- **WORK TASK**:
The answer must be every line of the records below that contains the word "relative".

Dataset entries:
++++++++++

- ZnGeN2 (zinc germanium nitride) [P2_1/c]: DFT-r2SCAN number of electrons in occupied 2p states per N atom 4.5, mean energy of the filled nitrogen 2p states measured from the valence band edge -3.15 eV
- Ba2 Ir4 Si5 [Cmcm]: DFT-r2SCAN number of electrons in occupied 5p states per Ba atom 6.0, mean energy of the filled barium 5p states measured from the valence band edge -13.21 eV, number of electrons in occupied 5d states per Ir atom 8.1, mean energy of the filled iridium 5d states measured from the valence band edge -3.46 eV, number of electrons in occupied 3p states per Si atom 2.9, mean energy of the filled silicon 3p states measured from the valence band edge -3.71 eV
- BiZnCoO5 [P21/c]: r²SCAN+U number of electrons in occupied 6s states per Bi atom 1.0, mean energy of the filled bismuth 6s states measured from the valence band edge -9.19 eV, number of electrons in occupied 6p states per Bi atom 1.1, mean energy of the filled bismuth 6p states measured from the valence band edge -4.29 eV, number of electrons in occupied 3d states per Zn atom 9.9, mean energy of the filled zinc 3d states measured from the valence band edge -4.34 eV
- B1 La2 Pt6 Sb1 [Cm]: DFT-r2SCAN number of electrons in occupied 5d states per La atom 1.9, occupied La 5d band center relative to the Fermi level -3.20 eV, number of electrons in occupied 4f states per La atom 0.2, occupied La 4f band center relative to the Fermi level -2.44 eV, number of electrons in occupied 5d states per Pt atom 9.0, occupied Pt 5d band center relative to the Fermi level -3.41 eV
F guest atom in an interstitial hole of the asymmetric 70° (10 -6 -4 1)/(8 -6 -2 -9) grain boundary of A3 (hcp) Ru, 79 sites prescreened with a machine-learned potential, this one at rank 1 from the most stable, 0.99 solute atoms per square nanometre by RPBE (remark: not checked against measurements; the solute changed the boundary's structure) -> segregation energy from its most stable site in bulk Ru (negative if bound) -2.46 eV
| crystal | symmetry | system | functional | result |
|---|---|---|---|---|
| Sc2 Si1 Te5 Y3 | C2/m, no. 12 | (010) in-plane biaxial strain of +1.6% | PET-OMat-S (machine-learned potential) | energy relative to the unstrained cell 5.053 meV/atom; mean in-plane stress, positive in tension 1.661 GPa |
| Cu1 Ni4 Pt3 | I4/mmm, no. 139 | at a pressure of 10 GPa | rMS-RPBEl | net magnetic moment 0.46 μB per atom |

++++++++++

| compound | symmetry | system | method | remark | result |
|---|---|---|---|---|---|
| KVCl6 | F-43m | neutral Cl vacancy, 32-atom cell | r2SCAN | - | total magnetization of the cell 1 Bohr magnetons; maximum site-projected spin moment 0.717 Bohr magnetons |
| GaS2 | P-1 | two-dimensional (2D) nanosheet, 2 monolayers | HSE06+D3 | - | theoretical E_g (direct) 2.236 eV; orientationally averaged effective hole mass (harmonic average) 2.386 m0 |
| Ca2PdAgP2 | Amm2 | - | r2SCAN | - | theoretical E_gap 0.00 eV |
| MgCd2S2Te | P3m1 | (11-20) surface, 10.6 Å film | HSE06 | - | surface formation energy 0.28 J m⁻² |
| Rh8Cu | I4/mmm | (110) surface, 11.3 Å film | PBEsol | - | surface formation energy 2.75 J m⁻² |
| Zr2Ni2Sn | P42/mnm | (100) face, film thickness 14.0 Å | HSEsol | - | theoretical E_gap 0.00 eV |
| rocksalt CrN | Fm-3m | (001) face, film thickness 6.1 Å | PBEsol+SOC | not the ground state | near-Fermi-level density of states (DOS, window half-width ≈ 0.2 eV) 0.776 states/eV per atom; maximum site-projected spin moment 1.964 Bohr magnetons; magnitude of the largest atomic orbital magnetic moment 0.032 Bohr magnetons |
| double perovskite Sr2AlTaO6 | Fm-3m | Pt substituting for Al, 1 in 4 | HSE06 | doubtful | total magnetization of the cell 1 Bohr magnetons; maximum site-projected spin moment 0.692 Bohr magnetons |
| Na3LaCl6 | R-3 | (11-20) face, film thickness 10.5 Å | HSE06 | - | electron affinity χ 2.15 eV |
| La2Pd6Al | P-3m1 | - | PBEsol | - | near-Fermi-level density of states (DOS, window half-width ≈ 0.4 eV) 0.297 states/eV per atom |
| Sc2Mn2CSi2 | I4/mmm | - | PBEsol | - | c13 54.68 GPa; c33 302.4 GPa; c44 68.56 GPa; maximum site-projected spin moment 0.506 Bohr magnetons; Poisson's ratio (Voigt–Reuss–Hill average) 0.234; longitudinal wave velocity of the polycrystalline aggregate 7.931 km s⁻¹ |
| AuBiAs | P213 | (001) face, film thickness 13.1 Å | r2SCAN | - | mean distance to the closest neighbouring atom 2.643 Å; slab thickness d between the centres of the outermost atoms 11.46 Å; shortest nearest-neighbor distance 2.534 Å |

++++++++++

- **OUTPUT BELOW**:
- B1 La2 Pt6 Sb1 [Cm]: DFT-r2SCAN number of electrons in occupied 5d states per La atom 1.9, occupied La 5d band center relative to the Fermi level -3.20 eV, number of electrons in occupied 4f states per La atom 0.2, occupied La 4f band center relative to the Fermi level -2.44 eV, number of electrons in occupied 5d states per Pt atom 9.0, occupied Pt 5d band center relative to the Fermi level -3.41 eV
| Sc2 Si1 Te5 Y3 | C2/m, no. 12 | (010) in-plane biaxial strain of +1.6% | PET-OMat-S (machine-learned potential) | energy relative to the unstrained cell 5.053 meV/atom; mean in-plane stress, positive in tension 1.661 GPa |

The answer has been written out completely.